* Problem description
The expected output is exactly the lines below, starting at the line with "O -10.777 -7.238 -5.759" and ending at the line with "O -11.491 -2.986 -3.617", both included; no other line belongs in it.
Segment Start: Supplied data
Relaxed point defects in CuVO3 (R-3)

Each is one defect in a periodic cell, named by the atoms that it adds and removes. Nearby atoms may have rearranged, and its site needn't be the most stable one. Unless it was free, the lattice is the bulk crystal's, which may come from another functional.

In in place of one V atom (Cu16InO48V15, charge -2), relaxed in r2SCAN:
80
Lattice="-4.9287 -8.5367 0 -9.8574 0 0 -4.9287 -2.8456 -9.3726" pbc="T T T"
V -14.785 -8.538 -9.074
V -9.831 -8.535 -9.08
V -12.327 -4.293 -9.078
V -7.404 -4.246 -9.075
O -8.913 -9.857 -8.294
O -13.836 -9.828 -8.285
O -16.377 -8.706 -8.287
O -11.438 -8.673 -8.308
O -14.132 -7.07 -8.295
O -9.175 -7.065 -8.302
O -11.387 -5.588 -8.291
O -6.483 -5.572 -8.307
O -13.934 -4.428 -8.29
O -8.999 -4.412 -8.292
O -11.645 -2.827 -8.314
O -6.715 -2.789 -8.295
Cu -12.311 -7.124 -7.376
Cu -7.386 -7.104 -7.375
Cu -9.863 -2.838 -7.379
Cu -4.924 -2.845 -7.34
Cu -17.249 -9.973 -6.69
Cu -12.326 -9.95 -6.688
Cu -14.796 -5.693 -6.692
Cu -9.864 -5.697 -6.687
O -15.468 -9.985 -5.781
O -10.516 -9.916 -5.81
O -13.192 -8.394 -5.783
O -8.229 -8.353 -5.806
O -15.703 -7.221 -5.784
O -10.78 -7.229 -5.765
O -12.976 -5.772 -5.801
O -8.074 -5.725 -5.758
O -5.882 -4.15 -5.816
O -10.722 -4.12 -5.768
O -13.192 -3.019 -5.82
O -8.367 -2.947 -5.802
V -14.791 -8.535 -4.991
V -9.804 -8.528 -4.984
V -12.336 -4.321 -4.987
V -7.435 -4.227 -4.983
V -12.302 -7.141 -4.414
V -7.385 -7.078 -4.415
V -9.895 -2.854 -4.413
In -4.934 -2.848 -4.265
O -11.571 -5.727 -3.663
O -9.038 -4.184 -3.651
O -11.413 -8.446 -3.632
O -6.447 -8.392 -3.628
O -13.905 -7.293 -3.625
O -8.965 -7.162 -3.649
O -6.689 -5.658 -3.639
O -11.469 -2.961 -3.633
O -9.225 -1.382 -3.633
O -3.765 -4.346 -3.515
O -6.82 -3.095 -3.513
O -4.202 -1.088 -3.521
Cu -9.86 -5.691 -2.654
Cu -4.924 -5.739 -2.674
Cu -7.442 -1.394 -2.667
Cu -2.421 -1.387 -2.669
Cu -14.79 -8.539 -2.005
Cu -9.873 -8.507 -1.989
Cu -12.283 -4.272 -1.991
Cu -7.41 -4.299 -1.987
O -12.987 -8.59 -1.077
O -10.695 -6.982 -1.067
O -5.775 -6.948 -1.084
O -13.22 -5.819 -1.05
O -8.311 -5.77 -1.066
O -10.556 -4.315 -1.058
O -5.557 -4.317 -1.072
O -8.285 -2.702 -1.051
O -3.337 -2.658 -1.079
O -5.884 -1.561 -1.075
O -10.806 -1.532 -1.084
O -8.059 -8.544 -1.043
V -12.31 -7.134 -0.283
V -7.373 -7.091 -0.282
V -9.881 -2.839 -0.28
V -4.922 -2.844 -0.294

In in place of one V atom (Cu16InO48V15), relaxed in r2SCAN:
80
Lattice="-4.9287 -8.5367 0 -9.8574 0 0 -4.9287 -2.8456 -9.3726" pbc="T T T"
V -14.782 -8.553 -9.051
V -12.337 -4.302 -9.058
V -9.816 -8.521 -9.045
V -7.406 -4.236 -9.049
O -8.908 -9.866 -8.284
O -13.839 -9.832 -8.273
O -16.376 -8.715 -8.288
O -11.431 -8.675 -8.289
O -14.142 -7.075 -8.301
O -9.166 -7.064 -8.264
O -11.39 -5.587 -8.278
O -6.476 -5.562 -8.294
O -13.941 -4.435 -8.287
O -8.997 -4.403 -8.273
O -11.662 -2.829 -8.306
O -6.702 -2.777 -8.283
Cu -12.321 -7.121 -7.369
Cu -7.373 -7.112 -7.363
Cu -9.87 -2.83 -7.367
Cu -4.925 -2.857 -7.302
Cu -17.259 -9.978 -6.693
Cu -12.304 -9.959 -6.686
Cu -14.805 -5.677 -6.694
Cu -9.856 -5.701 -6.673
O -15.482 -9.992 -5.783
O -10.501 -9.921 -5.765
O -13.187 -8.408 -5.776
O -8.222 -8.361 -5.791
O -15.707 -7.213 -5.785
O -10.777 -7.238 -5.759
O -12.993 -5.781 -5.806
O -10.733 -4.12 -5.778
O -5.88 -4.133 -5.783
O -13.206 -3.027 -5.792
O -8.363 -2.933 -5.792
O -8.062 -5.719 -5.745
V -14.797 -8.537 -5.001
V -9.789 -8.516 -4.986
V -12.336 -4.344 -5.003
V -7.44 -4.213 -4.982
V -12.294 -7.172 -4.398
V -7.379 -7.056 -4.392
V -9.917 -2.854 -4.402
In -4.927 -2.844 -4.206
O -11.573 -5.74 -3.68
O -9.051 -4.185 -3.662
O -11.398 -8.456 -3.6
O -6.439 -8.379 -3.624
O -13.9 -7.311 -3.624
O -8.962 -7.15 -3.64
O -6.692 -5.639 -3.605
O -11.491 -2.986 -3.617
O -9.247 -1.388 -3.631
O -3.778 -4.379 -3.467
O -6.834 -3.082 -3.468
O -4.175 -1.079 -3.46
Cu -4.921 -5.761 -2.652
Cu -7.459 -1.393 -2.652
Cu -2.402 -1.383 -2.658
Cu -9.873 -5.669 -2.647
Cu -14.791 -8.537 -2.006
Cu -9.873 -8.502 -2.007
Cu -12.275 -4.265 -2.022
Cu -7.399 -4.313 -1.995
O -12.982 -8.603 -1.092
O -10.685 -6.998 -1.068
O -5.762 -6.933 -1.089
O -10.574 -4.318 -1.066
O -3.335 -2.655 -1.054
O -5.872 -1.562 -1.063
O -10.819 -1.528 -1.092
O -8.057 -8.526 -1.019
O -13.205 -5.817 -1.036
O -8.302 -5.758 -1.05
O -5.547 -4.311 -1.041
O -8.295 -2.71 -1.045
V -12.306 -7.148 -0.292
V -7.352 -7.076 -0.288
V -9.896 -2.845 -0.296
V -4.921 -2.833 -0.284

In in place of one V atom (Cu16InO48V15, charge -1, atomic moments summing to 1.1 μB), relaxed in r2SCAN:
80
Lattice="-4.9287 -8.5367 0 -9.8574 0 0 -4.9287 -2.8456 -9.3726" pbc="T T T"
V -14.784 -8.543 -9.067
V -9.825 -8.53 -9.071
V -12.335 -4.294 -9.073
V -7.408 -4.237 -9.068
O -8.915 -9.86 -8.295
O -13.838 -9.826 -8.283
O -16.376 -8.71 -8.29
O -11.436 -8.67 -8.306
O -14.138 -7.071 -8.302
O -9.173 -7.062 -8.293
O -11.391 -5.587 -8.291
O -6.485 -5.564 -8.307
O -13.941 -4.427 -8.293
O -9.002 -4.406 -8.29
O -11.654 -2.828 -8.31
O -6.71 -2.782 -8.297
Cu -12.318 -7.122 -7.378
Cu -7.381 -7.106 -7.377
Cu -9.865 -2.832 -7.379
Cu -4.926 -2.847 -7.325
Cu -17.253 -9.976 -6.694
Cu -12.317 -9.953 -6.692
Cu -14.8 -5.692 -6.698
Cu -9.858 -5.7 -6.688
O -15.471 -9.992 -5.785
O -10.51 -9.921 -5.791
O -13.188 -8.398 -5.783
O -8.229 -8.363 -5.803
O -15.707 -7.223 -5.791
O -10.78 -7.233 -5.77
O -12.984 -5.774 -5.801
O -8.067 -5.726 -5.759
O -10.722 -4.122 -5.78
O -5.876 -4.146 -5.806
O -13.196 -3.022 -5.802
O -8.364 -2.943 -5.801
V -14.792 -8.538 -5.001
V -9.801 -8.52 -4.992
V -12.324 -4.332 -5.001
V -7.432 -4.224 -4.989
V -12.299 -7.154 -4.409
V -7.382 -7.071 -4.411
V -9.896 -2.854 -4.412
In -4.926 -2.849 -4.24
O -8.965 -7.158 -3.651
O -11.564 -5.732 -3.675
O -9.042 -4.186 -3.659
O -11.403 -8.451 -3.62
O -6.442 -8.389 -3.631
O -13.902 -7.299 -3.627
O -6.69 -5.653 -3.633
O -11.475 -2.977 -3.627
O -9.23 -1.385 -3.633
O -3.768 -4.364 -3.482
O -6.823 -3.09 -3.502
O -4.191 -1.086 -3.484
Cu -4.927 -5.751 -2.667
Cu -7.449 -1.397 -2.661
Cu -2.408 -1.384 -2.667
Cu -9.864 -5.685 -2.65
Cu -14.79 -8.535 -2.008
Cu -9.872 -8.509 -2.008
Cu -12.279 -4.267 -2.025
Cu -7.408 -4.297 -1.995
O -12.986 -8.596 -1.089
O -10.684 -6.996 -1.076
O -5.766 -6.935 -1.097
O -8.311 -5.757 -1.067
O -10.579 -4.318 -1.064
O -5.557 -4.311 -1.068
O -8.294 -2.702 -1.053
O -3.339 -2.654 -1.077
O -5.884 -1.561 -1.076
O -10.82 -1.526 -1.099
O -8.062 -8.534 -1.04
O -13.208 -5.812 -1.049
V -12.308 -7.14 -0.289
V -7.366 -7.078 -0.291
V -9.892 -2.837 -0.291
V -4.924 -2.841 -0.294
Segment End: Supplied data
* Output of the exercise
O -10.777 -7.238 -5.759
O -12.993 -5.781 -5.806
O -10.733 -4.12 -5.778
O -5.88 -4.133 -5.783
O -13.206 -3.027 -5.792
O -8.363 -2.933 -5.792
O -8.062 -5.719 -5.745
V -14.797 -8.537 -5.001
V -9.789 -8.516 -4.986
V -12.336 -4.344 -5.003
V -7.44 -4.213 -4.982
V -12.294 -7.172 -4.398
V -7.379 -7.056 -4.392
V -9.917 -2.854 -4.402
In -4.927 -2.844 -4.206
O -11.573 -5.74 -3.68
O -9.051 -4.185 -3.662
O -11.398 -8.456 -3.6
O -6.439 -8.379 -3.624
O -13.9 -7.311 -3.624
O -8.962 -7.15 -3.64
O -6.692 -5.639 -3.605
O -11.491 -2.986 -3.617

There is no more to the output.